YOUR OBJECTIVE: With the line containing "direct gap Eg,dir" as the start and the line containing "distance from the" as the end, transcribe that span of the entries below exactly, including both.
---*---
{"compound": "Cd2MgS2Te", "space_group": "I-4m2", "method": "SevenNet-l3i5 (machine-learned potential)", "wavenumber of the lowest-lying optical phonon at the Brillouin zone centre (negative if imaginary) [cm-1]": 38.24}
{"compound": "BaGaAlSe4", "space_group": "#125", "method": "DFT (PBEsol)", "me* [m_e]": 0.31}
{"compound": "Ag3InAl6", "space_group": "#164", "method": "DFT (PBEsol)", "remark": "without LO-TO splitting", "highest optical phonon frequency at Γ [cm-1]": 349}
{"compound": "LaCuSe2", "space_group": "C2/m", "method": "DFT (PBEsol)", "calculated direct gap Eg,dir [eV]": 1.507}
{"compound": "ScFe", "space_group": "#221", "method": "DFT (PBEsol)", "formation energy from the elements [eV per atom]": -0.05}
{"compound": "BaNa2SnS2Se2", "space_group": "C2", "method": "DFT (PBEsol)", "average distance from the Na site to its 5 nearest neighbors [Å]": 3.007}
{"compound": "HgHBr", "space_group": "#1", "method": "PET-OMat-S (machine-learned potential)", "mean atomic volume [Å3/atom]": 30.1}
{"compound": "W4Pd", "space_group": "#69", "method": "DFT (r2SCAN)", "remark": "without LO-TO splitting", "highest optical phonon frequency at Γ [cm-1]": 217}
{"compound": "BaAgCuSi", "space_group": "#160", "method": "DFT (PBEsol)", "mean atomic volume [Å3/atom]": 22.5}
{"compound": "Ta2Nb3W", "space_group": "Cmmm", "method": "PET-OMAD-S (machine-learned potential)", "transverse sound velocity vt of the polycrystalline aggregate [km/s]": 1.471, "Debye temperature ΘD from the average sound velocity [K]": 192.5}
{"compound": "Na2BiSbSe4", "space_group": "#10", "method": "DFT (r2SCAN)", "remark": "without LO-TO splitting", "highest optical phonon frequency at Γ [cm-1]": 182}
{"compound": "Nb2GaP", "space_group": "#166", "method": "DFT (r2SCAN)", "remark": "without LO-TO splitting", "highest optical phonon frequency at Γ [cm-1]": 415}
---*---
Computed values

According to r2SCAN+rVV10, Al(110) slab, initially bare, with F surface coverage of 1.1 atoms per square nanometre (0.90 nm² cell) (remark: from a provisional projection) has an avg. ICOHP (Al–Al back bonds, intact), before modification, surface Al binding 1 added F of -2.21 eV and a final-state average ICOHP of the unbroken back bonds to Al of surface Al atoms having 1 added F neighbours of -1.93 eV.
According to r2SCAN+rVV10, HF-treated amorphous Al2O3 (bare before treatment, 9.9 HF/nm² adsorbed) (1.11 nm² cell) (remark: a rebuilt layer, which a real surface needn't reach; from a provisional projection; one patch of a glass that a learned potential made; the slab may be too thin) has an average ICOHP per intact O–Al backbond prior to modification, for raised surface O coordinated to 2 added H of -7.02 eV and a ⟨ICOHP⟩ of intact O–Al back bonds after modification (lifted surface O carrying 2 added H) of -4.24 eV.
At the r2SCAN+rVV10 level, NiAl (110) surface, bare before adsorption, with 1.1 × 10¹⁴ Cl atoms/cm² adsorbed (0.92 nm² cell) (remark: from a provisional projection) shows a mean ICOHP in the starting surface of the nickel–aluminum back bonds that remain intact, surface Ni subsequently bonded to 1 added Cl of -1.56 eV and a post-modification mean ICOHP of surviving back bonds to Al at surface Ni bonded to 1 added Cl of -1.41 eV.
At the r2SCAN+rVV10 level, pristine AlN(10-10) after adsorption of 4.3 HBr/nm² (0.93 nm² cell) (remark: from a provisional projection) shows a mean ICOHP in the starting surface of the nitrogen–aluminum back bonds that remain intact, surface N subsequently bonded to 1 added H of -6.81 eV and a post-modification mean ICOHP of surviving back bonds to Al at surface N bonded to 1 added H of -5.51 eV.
---*---
RESPONSE TO THIS TASK:
{"compound": "LaCuSe2", "space_group": "C2/m", "method": "DFT (PBEsol)", "calculated direct gap Eg,dir [eV]": 1.507}
{"compound": "ScFe", "space_group": "#221", "method": "DFT (PBEsol)", "formation energy from the elements [eV per atom]": -0.05}
{"compound": "BaNa2SnS2Se2", "space_group": "C2", "method": "DFT (PBEsol)", "average distance from the Na site to its 5 nearest neighbors [Å]": 3.007}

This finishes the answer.